▶ **Required work**: Beginning with the first line below, please restate each line exactly, down to and including the line containing "Within r2SCAN, Pd12Cu5Au".

▶ **Saved entries**:
********************

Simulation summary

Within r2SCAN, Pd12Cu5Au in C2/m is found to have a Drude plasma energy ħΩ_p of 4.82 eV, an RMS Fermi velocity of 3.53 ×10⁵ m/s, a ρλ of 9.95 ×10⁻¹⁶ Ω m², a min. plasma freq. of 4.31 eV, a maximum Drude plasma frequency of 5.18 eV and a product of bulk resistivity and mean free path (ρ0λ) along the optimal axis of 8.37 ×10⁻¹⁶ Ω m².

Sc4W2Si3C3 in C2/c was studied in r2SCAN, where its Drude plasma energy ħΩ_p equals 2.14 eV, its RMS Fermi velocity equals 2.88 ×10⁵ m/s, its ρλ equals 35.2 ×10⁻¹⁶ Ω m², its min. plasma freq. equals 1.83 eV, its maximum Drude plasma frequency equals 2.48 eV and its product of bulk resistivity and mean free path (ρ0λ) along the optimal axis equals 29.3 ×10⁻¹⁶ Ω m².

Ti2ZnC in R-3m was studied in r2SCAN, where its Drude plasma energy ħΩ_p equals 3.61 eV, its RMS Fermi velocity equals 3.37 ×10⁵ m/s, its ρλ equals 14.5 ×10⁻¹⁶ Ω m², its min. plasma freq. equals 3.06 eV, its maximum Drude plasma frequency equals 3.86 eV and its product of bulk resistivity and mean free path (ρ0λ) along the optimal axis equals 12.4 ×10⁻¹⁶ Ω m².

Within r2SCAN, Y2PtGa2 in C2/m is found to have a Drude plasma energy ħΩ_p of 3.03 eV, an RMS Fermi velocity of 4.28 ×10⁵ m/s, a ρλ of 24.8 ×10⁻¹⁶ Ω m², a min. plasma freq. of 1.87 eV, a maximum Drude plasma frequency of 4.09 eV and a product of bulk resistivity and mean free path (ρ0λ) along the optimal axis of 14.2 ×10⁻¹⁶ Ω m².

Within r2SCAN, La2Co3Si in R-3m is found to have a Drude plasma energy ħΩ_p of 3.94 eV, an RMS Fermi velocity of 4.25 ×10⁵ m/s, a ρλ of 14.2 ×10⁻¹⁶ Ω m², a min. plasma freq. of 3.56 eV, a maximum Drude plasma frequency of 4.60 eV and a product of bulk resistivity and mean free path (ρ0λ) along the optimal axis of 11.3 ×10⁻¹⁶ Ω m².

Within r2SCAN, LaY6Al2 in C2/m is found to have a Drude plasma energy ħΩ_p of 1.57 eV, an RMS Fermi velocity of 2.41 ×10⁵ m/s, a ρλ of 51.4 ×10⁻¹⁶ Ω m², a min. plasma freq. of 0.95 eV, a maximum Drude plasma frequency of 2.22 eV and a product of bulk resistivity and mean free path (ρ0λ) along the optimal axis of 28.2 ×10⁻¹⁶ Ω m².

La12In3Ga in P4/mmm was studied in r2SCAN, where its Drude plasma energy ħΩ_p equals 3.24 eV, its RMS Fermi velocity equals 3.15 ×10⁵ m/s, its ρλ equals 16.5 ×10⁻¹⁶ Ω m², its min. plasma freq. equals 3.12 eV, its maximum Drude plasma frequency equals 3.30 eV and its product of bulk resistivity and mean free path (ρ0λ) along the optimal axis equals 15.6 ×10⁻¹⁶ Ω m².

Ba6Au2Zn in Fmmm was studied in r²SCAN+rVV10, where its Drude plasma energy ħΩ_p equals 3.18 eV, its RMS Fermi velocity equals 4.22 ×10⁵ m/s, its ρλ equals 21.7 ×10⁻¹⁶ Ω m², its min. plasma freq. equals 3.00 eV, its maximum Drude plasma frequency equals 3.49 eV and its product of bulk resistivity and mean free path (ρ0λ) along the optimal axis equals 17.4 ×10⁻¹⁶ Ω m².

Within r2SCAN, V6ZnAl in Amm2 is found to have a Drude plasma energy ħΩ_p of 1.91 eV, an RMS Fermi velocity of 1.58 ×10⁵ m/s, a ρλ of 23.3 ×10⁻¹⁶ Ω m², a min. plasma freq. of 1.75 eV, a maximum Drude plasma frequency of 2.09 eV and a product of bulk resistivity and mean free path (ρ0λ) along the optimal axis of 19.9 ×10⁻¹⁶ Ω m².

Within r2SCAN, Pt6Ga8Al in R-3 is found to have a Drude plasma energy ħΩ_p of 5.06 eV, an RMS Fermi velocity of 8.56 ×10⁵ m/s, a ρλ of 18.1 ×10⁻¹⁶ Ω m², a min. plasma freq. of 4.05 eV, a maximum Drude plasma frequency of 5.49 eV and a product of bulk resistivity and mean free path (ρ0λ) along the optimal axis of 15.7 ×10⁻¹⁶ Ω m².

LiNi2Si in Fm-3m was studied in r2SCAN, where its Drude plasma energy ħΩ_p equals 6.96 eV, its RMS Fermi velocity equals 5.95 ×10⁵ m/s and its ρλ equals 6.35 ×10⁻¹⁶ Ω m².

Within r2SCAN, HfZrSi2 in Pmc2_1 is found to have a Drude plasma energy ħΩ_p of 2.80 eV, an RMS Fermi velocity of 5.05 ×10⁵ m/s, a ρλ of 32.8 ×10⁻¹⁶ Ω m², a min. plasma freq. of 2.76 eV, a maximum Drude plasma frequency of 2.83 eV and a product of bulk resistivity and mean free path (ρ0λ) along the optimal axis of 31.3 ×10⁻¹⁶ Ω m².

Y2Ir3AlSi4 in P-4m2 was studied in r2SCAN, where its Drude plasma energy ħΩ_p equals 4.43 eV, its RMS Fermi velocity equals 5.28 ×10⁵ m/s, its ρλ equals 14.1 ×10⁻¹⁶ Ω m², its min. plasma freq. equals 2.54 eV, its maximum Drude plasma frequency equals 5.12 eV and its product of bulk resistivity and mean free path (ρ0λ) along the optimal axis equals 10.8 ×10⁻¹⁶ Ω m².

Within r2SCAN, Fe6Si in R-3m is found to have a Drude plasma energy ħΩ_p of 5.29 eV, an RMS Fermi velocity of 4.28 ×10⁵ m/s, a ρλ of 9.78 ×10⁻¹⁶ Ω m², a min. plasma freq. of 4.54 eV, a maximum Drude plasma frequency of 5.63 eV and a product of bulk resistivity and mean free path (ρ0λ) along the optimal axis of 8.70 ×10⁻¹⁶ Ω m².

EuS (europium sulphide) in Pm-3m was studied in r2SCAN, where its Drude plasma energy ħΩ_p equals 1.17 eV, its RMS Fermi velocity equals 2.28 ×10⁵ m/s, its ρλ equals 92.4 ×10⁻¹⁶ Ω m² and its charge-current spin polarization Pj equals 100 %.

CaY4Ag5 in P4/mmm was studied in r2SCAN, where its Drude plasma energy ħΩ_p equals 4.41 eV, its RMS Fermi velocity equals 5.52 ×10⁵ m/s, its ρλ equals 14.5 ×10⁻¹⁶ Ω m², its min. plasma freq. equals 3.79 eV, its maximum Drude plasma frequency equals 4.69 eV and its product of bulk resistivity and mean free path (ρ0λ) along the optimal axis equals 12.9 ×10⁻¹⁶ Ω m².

********************

▶ **Expected answer**:
Simulation summary

Within r2SCAN, Pd12Cu5Au in C2/m is found to have a Drude plasma energy ħΩ_p of 4.82 eV, an RMS Fermi velocity of 3.53 ×10⁵ m/s, a ρλ of 9.95 ×10⁻¹⁶ Ω m², a min. plasma freq. of 4.31 eV, a maximum Drude plasma frequency of 5.18 eV and a product of bulk resistivity and mean free path (ρ0λ) along the optimal axis of 8.37 ×10⁻¹⁶ Ω m².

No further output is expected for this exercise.